* _Work to be completed_
Only lines with the word "Pmmm" belong in the answer; copy them from the records below.

---------- Recorded data ----------

Computed values

1. HgZn7S6Te2 in P3m1: PET-OMat-S+D3(BJ) (machine-learned potential) min. optical phonon freq. at Γ (imag. as negative) 21.10 cm-1, κ_l,avg (300 K) 3.025 W/(m K), phonon thermal conductivity κ_ph in the plane normal to c at 300 K 3.819 W/(m K), c-axis κ_lat at 300 K 1.436 W/(m K), isotropic average of the lattice thermal conductivity tensor at 300 K in the absence of isotopic disorder 3.096 W/(m K)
(110) CoNi3 surface (No. 123), 5.2 Å thin film | vdW-DF2 | work function: 4.64 eV
(001) WCr surface (No. 74), 17.0 Å thin film | DFT-HSE06 | calculated band gap: 0.00 eV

Simulation summary

cubic Y2O3 (space group Ia-3), Si on Y's site, charge -1, on the Y site with 6 O at 2.25 to 2.33 Å, atom: Y with 6 O at 2.25 to 2.47 Å and 1 Si at 2.90 Å, 2.9 Å from the defect by PBEsol ΔSCF on r2SCAN geometries (remark: such values missed their lab check, which had only other elements) → Y 3d core-level shift relative to the same site in the perfect crystal -0.54 eV, Y 3d BE shift referenced to the mean over Y sites in the pristine host -0.46 eV
Y2O3 on SiO2 (both amorphous), Y atom (bonded to 8 O at 2.11 to 2.94 Å; 0.5 Å into the amorphous Y2O3 from the interface) in a stack by r2SCAN ΔSCF on HSE06 geometries (remark: atoms' shifts narrowly missed their lab check; one small model of the interface) → yttrium 3d binding energy minus its average over the interior of the amorphous Y2O3 layer 0.71 eV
Q: What does r2SCAN meta-GGA give for an O atom (bonded to 4 In; 3.43 Å from the defect) at interstitial H (charge -1; as H on metal; nearest metals In at 1.8 Å, In at 1.9 Å, In at 2.6 Å, Zn at 3.2 Å and In at 3.6 Å) in non-crystalline InGaZnO4 formed by cooling at 270 kelvin per picosecond (remark: such values missed their lab check; a learned potential made the glass; usually not the lowest form at this charge)?
A: The ¹⁷O quadrupole coupling constant (C_Q) is -1.40 MHz and the electric field gradient asymmetry parameter is 0.71.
Simulation summary

DFT-LDA run on TiCu2Ni3 (Imm2) finished: average volume per atom = 11.3 Å³ per atom
r2SCAN meta-GGA run on orthorhombic Pt3Pd5W (Imm2, No. 44) finished: average volume per atom = 15.1 Å³ per atom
NiAs-type AuSn, under 4 GPa pressure / PBEsol / resistivity times mean free path, ρλ (in the basal plane): 10.11 10⁻¹⁶ Ω m² / resistivity times mean free path, ρλ (along c): 11.66 10⁻¹⁶ Ω m²
Hf2TiC3 (space group I4/mmm) / PBE / resistivity times mean free path, ρλ (in the basal plane): 29.89 10⁻¹⁶ Ω m² / resistivity times mean free path, ρλ (along c): 28.70 10⁻¹⁶ Ω m² / Poisson's ratio (Hill average): 0.203 / longitudinal speed of sound in a polycrystal: 6.785 km/s / transverse speed of sound in a polycrystal: 4.143 km/s / elastic Debye temperature: 597.4 K
NbVC2 (space group R3m) / PBEsol / resistivity times mean free path, ρλ (in the basal plane): 9.977 10⁻¹⁶ Ω m² / resistivity times mean free path, ρλ (along c): 13.39 10⁻¹⁶ Ω m²
VNbCN (space group R3m) / PBEsol / resistivity times mean free path, ρλ (in the basal plane): 7.752 10⁻¹⁶ Ω m² / resistivity times mean free path, ρλ (along c): 14.69 10⁻¹⁶ Ω m²
AgGa2 (space group R-3m) / PBE / resistivity times mean free path, ρλ (in the basal plane): 7.789 10⁻¹⁶ Ω m² / resistivity times mean free path, ρλ (along c): 9.826 10⁻¹⁶ Ω m²
AlCu (space group R-3m) / PBE / resistivity times mean free path, ρλ (in the basal plane): 6.748 10⁻¹⁶ Ω m² / resistivity times mean free path, ρλ (along c): 9.809 10⁻¹⁶ Ω m²
Ti2N (space group P-3m1) / PBEsol / resistivity times mean free path, ρλ (in the basal plane): 8.178 10⁻¹⁶ Ω m² / resistivity times mean free path, ρλ (along c): 6.892 10⁻¹⁶ Ω m²
TaRuRhAl (space group P4mm), with the lattice vectors of TaRuCoAl / PBEsol / resistivity times mean free path, ρλ (in the basal plane): 6.692 10⁻¹⁶ Ω m² / resistivity times mean free path, ρλ (along c): 48.88 10⁻¹⁶ Ω m²
MoRhIr2 (space group P3m1), with the lattice vectors of MoRhCo2 / PBEsol / resistivity times mean free path, ρλ (in the basal plane): 5.489 10⁻¹⁶ Ω m² / resistivity times mean free path, ρλ (along c): 7.918 10⁻¹⁶ Ω m²
3R-TaS2 (space group R3m) / optB88-vdW / resistivity times mean free path, ρλ (in the basal plane): 10.97 10⁻¹⁶ Ω m² / resistivity times mean free path, ρλ (along c): 365.1 10⁻¹⁶ Ω m²
hcp Ag / PBE / resistivity times mean free path, ρλ (in the basal plane): 8.419 10⁻¹⁶ Ω m² / resistivity times mean free path, ρλ (along c): 9.060 10⁻¹⁶ Ω m²
IrCuAl2 (space group P3m1) / PBEsol / resistivity times mean free path, ρλ (in the basal plane): 8.938 10⁻¹⁶ Ω m² / resistivity times mean free path, ρλ (along c): 9.106 10⁻¹⁶ Ω m²
RuIrCuPt (space group P4mm) / PBEsol / resistivity times mean free path, ρλ (in the basal plane): 6.757 10⁻¹⁶ Ω m² / resistivity times mean free path, ρλ (along c): 11.95 10⁻¹⁶ Ω m²
ZrVC2 (space group P4/mmm) / PBE / resistivity times mean free path, ρλ (in the basal plane): 12.75 10⁻¹⁶ Ω m² / resistivity times mean free path, ρλ (along c): 7.766 10⁻¹⁶ Ω m²
WC-type MoP, under 4.5 GPa pressure / WC / resistivity times mean free path, ρλ (in the basal plane): 12.36 10⁻¹⁶ Ω m² / resistivity times mean free path, ρλ (along c): 8.887 10⁻¹⁶ Ω m²
InAuNiSn (space group P3m1) / PBE / resistivity times mean free path, ρλ (in the basal plane): 7.888 10⁻¹⁶ Ω m² / resistivity times mean free path, ρλ (along c): 15.22 10⁻¹⁶ Ω m²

First-principles data

Calculations on SnSi2Ge3 in P3m1 (-1.5% biaxial strain parallel to (0001)) with PBEsol yield a volume of 23.1 Å³/atom. Calculations on Pb5CdS5Se in P3m1 (+2% uniaxial strain along [0001]) with HSE06 yield a lattice parameter a of 4.161 angstrom, a unit-cell edge length c of 20.90 angstrom, a density of 7.351 g/cm³, a nearest-neighbor distance averaged over all atoms of 2.900 angstrom, a min. S–1NN distance of 2.741 angstrom and a longest S–X distance (X = first-shell neighbor) of 3.069 angstrom.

| Compound | Theory | Result |
|---|---|---|
| HfC(100)/Fe$_{4}$N(100) interface | r2SCAN+rVV10 | work of separation 3.81 J m⁻²; closest atomic contact across the interface 2.01 Å; ΔΦ (HfC relative to Fe$_{4}$N) 0.07 eV |
| Cr$_{2}$AlC(0001)/LiB$_{3}$O$_{5}$(100) interface | r2SCAN+rVV10 | closest atomic contact across the interface 1.97 Å; interfacial dipole 1.45 eV |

Calculated properties

Re2SiGe in P2_1, no. 4, (100) facet, 4.8 Å thick by PBEsol -> average DOS within approximately ±0.2 eV of the Fermi level 0.707 states/eV per atom
CuPt-type InGaAs2, (11-20) facet, 4.2 Å thick by PBE -> EA 3.54 eV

Simulation summary

In5 Mg3 (Cmmm, #65), (221) facet, slab: large
functional: DFT-r2SCAN
*OH adsorption energy ΔE from r2SCAN: -1.58 eV
*OOH adsorption energy ΔE from r2SCAN: 2.82 eV
E_ads(OH) − E_ads(OOH) (r2SCAN): -4.407 eV

Ni1 Zn5 (P-62m, #189), (11-20) facet
functional: DFT-r2SCAN
*OH adsorption energy ΔE from r2SCAN: -0.20 eV
DFT-r2SCAN adsorption energy of atomic chlorine: -0.98 eV
r2SCAN adsorption energy of Cl relative to that of OH: -0.779 eV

Computed values

Sn2ZrSiO6 [Amm2], on the lattice of Ge2ZrSiO6 | PBEsol | hole mass (harmonic mean over directions): 0.420 m_e
B1 N1 [P$\bar{6}$m2] | r2SCAN+rVV10 (remark: doubtful) | hole mass (harmonic mean over directions): 0.943 m_e
O6 Sn1 Sr1 Ti2 [Amm2] | SCAN (remark: doubtful) | hole mass (harmonic mean over directions): 1.635 m_e
O4 Si1 Sn1 [P2$_1$2$_1$2] | r2SCAN+rVV10 (remark: doubtful) | hole mass (harmonic mean over directions): 2.127 m_e
Al1 N1 [P6$_3$/mmc] | LDA | hole mass (harmonic mean over directions): 1.911 m_e
O6 Pb2 Sn1 Zr1 [R3m], +1.6% biaxial strain in the (0001) plane | PBE | hole mass (harmonic mean over directions): 0.874 m_e
Ge1 Hf3 O8 [Pmmm] | r2SCAN | hole mass (harmonic mean over directions): 1.997 m_e
fluorite-type BaCl$_2$, +1% uniaxial strain along [001] | WC | hole mass (harmonic mean over directions): 1.149 m_e
Al1 In2 O6 Sc1 [P$\bar{6}$m2] | PBEsol (remark: doubtful) | hole mass (harmonic mean over directions): 2.400 m_e
Ba1 O6 Sr1 Ti2 [P4/mmm], -1.5% uniaxial strain along [001] | PBEsol (remark: doubtful) | hole mass (harmonic mean over directions): 1.116 m_e
Au1 Ca2 N1 [Fm$\bar{3}$m], at 7.5 GPa | PBEsol (remark: doubtful: the gap is so narrow that the bands may be inverted) | hole mass (harmonic mean over directions): 0.219 m_e
O10 Ta3 V1 [Pm], on the lattice of Ta3NbO10 | TPSS (remark: doubtful) | hole mass (harmonic mean over directions): 2.506 m_e
Al4 As3 In1 P2 [R3m], +2% uniaxial strain along [0001] | LAK | hole mass (harmonic mean over directions): 0.329 m_e
Ge1 O8 Si3 [Immm] | AM05 | hole mass (harmonic mean over directions): 1.293 m_e
spinel CdAl$_2$O$_4$ | LDA | hole mass (harmonic mean over directions): 0.720 m_e
Al1 Ga2 In2 N6 Sc1 [Cm], +1% uniaxial strain along [001], other dimensions held | LDA | hole mass (harmonic mean over directions): 1.129 m_e
In2SbI, sheet | vdW-DF-C09 | hole mass (harmonic mean over directions): 0.185 m_e
Hg1 S2 Se2 Zn3 [Amm2], +1% biaxial strain in the (010) plane | PBEsol | hole mass (harmonic mean over directions): 0.188 m_e | energy relative to the unstrained cell: 1.232 meV/atom | mean in-plane stress, positive in tension: 1.103 GPa
Al1 N2 Y1 [P$\bar{6}$m2] | PBE+D3(BJ)-ATM+SOC (remark: doubtful) | hole mass (harmonic mean over directions): 0.217 m_e
Mg3NH3 [Pm-3m] | GLLB-SC | hole mass (harmonic mean over directions): 1.272 m_e
HfZrSi2O8 [Amm2], at 6 GPa | rev-vdW-DF2 | hole mass (harmonic mean over directions): 1.301 m_e
Cd1 S2 Zn1 [P$\bar{4}$m2], -1% uniaxial strain along [110] | PBE | hole mass (harmonic mean over directions): 0.339 m_e
In3 O6 Sc1 [R3], +1% uniaxial strain along [11-20] | LDA (remark: doubtful) | hole mass (harmonic mean over directions): 1.892 m_e
O6 Pb1 Sb1 Ta1 [F$\bar{4}$3m] | PBEsol (remark: doubtful) | hole mass (harmonic mean over directions): 1.605 m_e
RbLuAsI [R3m], at 4 GPa | revPBE | hole mass (harmonic mean over directions): 0.783 m_e
Bi1 Br1 Se1 [Pnma] | r2SCAN | hole mass (harmonic mean over directions): 0.614 m_e
Hf1 N2 O1 Si1 [Cc] | r2SCAN (remark: doubtful) | hole mass (harmonic mean over directions): 1.969 m_e
InSc2AlN4 [I-4m2] | LDA | hole mass (harmonic mean over directions): 0.682 m_e
N8 Si3 Sn3 [Pm] | r2SCAN (remark: doubtful) | hole mass (harmonic mean over directions): 2.191 m_e
Al5 N6 Y1 [P$\bar{3}$m1] | r2SCAN | hole mass (harmonic mean over directions): 0.492 m_e
Hg1 K4 P2 [R$\bar{3}$m] | SCAN (remark: doubtful) | hole mass (harmonic mean over directions): 2.390 m_e
As1 B1 [F$\bar{4}$3m], on the lattice of BP | WC | hole mass (harmonic mean over directions): 0.231 m_e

First-principles data

With r²SCAN, we obtain for NaLi₂BrI₂ in I4/mmm (2 GPa) a lowest optical phonon at the zone centre (negative if imaginary) of 50.49 cm⁻¹, a mean electronic relative permittivity of 3.567, a long-wavelength refractive index (mean over directions) of 1.889 and a birefringence (extraordinary less ordinary index) of -0.021.

With PET-MAD-S 1.6 (machine-learned potential), we obtain for zinc tin selenide (Zn₂SnSe₄) in P4̄2m an elastic constant C44 of 35.86 GPa, a Poisson's ratio (Hill average) of 0.255, a longitudinal speed of sound in a polycrystal of 3.778 km/s, a transverse speed of sound in a polycrystal of 2.167 km/s and an elastic Debye temperature of 243.1 K.

Calculations on intermetallic SrYAu₂Zn₂ in C2/m with SG4 yield a density of states within about 0.4 eV of the Fermi level of 0.649 states/eV per atom.

With GGA-PBEsol, we obtain for cesium molybdenum chloride (Cs₂MoCl₅) in P4/mmm (remark: not the ground state; without LO-TO splitting) a highest zone-center phonon frequency of 293 cm-1.

With GGA-PBEsol, we obtain for LaYRhGe in Amm2 a formation energy of -0.8 eV/atom.

Calculations on intermetallic V₂MoIr in Fm3̄m with optB86b-vdW yield a Poisson's ratio (Hill average) of 0.310, a longitudinal speed of sound in a polycrystal of 5.997 km/s, a transverse speed of sound in a polycrystal of 3.145 km/s and an elastic Debye temperature of 435.9 K.

With GGA-PBEsol, we obtain for Sb₄O₇ in P1̄ a lowest optical phonon at the zone centre (negative if imaginary) of 51.11 cm⁻¹, a mean electronic relative permittivity of 5.558 and a long-wavelength refractive index (mean over directions) of 2.357.

Calculations on intermetallic HfRhCuAl in F4̄3m with DFT-LDA yield a density of states within about 0.2 eV of the Fermi level of 0.589 states/eV per atom and a mean Fermi velocity of 4.158 10⁵ m/s.

Calculations on intermetallic WZn₂Ga in P4/mmm with PET-OMat-S (machine-learned potential) yield a bulk modulus of 140 GPa.

With mBJ, we obtain for MgNiO2 in Pmmm a net magnetic moment of 0.0 μB/atom.

Calculations on L12 Pt₃Cd with r²SCAN-L yield a volume of 17 Å³/atom.

With r²SCAN, we obtain for Cd₄SSe₂Te in P4/mmm a volume of 24 Å³/atom.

Calculations on the (001) surface of Cu2ScSi in Cmcm (film 6.3 angstroms in thickness) with r2SCAN+D3(BJ)-ATM yield a calculated E_g of 0.00 eV. Calculations on the (10-10) surface of Ga3ZnY3Ge2 in P-62m (film 6.1 angstroms in thickness) with hybrid DFT (HSE06) yield a calculated E_g of 0.00 eV. With HSEsol, we obtain for the (110) surface of AlNiGe in F-43m (film 9.9 angstroms in thickness) a calculated E_g of 0.00 eV. With hybrid DFT (HSE06), we obtain for the (001) surface of CuAg8 in P-1 (film 12.2 angstroms in thickness) a calculated E_g of 0.00 eV. Calculations on the (11-20) surface of Pt2CoRh in R-3m (film 4.0 angstroms in thickness) with HSEsol yield a calculated E_g of 0.00 eV. With r2SCANh, we obtain for Sn6Pb2Se7S in Cm a calculated E_g of 1.03 eV. With hybrid DFT (HSE06), we obtain for Ta3WMo2 in Cmmm a calculated E_g of 0.00 eV. With HISS, we obtain for the (100) surface of AuAgRb2H6 in I4/mmm (film 5.8 angstroms in thickness) a calculated E_g of 4.26 eV. With hybrid DFT (HSE06), we obtain for the (110) surface of PbYb in P4/mmm (film 12.5 angstroms in thickness) a calculated E_g of 0.00 eV. Calculations on the (0001) surface of Ir3V in P6_3/mmc (film 4.3 angstroms in thickness) with BLYP yield a calculated E_g of 0.00 eV. With HISS, we obtain for Zn3Zr in P6_3/mmc a calculated E_g of 0.00 eV. With DFT (r2SCAN), we obtain for Fr3HBrF in C2/m a calculated E_g of 2.81 eV. Calculations on the (001) surface of Bi2Pd5Sr in Immm (film 17.2 angstroms in thickness) with DFT (r2SCAN) yield a calculated E_g of 0.00 eV. Calculations on Be2SnPbSb4 in I-4 with hybrid DFT (HSE06) yield a calculated E_g of 0.00 eV. Calculations on the (001) surface of Au4Si in C2221 (7.8 Å film) with DFT-LDA yield a calculated E_g of 0.00 eV. With SOGGA, we obtain for the (100) surface of SnAg2BeTe4 in I-42m (film 12.1 angstroms in thickness) a calculated E_g of 0.55 eV. Calculations on the (010) surface of NiMoB2 in P2_1/m (film 9.1 angstroms in thickness) with DFT-LDA yield a calculated E_g of 0.00 eV. Calculations on a sheet of YInSe3 in P3m1 (1 layer) with N12-SX yield a calculated E_g of 1.21 eV. With HSEsol, we obtain for the (001) surface of HgP2 in P43212 (9.8 Å film) a calculated E_g of 1.85 eV. With hybrid DFT (HSE06), we obtain for the (010) surface of Ag2Mg5Ca in Immm (film 4.3 angstroms in thickness) a calculated E_g of 0.00 eV. Calculations on the (110) surface of AgPd2Zr in P4/mmm (film 9.7 angstroms in thickness) with HSE03 yield a calculated E_g of 0.00 eV. Calculations on Hf6N5 in C2/m with AM05 yield a calculated E_g of 0.00 eV. Calculations on Co2Ni3 in I4/mmm with r2SCAN+rVV10 yield a calculated E_g of 0.00 eV. Calculations on Bi2SrBaLi2 in P-3m1 with hybrid DFT (HSE06) yield a calculated E_g of 1.01 eV.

Calculated properties

crystal & symmetry & method & result & expt. \\
\hline
Ba2CuTe2F2 & P-4m2 & r²SCAN+rVV10 & abs. cross section per particle volume (small sphere in water, 400–700 nm) 4.8 μm²/μm³; abs. cross section per particle volume (small sphere in water, 700–1350 nm) 5.9 μm²/μm³ & - \\
NpS2 & No. 225 & HSE06 & calculated minimum direct energy gap 2.39 eV & - \\
K2BaMnV2O8 & No. 164 & r²SCAN+U & VBM offset between the two spin channels 1.07 eV; absolute difference between majority- and minority-spin CBM energies 0.12 eV & - \\
Rb2NaMnF6 & No. 139 & r²SCAN+U & occupation n_4p per Rb atom 6.0; centroid of the occupied Rb 4p PDOS (E_VBM = 0) -8.92 eV; occupation n_3d per Mn atom 4.8; centroid of the occupied Mn 3d PDOS (E_VBM = 0) -3.84 eV; occupation n_2p per F atom 5.7; centroid of the occupied F 2p PDOS (E_VBM = 0) -3.51 eV & - \\
Tl2HfI4Br2 & No. 12 & r²SCAN+rVV10 & mean Bader atomic volume of thallium 33.4 Å³; mean Bader atomic volume of hafnium 13.3 Å³; mean Bader atomic volume of iodine 44.0 Å³; mean Bader atomic volume of bromine 35.7 Å³ & - \\
SrMnF6 & No. 166 & r²SCAN+U & shear modulus G 28.3 GPa; Young's modulus (Y) 74.5 GPa; ν 0.32; D_calc 4.30 g cm⁻³; bulk modulus −V(∂P/∂V) 67.7 GPa; elastic anisotropy index Aᵁ 0.60 & density 4.43 g/cm³ (BaGeF6 type, powder, X-ray density) \\
Y2RuPt3Ga4 & P-4m2 & r2SCAN & shear modulus G 32.6 GPa; Young's modulus (Y) 90.7 GPa; ν 0.39; D_calc 10.4 g cm⁻³; bulk modulus −V(∂P/∂V) 141 GPa; elastic anisotropy index Aᵁ 0.16 & - \\
Nb5Ru6Sb & No. 71 & r2SCAN & Im ε_inter at ħω = 0.5 eV 46; Im ε_inter at ħω = 0.75 eV 38; Im ε_inter at ħω = 1 eV 37; Im ε_inter at ħω = 1.25 eV 36; Im ε_inter at ħω = 1.5 eV 37; Im ε_inter at ħω = 2 eV 36 & - \\
TiMn & No. 221 & r2SCAN & net magnetization 0.47 μB per atom & - \\
SrCa2Al2Ge2 & No. 71 & r2SCAN & perceptual lightness L* 71; CIELAB a* 0.00; colour coordinate b* -1; C* value in CIELAB color space 1 & - \\
SrLaMnTiO6 & No. 7 & r²SCAN+U shifted to the HSE06 gap & principal refractive index at 589 nm (axis inclined 51° to c) 2.29; index of refraction along b at a wavelength of 589 nm 2.37; refractive index at 589 nm for light polarized at 15° to a 2.38 & - \\
Ni2S3 & No. 167 & r2SCAN & heat of formation -0.37 eV/atom & - \\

When CdZnSn2O6 (R3) (R3 order with 77% unlike pairs) is calculated with GGA-PBE, the energy relative to the R3 order with 46% unlike pairs is 25.93 meV/atom.

We ran SevenNet-0 (machine-learned potential) on Li2NbSbO6 (R3) (R3 order with 100% unlike pairs) and found that its energy relative to the R3 order with 46% unlike pairs is -33.03 meV/atom.

When rhombohedral LuGa2AlO6 (#146) (R3 order with 100% unlike pairs) is calculated with PBE+D3 (remark: doubtful: it includes the strain energy of another functional's geometry), the energy relative to the R3 order with 46% unlike pairs is 1.287 meV/atom.

We ran SCAN on Li2NbBiO6 (R3) (R3 order with 23% unlike pairs) (remark: doubtful: it includes the strain energy of another functional's geometry) and found that its energy relative to the R3 order with 46% unlike pairs is 89.21 meV/atom.

When rhombohedral ordered ScIn0.5Al0.5O3 (#146) (R3 order with 100% unlike pairs) is calculated with rSCAN (remark: doubtful: it includes the strain energy of another functional's geometry), the energy relative to the R3 order with 46% unlike pairs is 7.154 meV/atom.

----------

* _Response_
Ge1 Hf3 O8 [Pmmm] | r2SCAN | hole mass (harmonic mean over directions): 1.997 m_e
With mBJ, we obtain for MgNiO2 in Pmmm a net magnetic moment of 0.0 μB/atom.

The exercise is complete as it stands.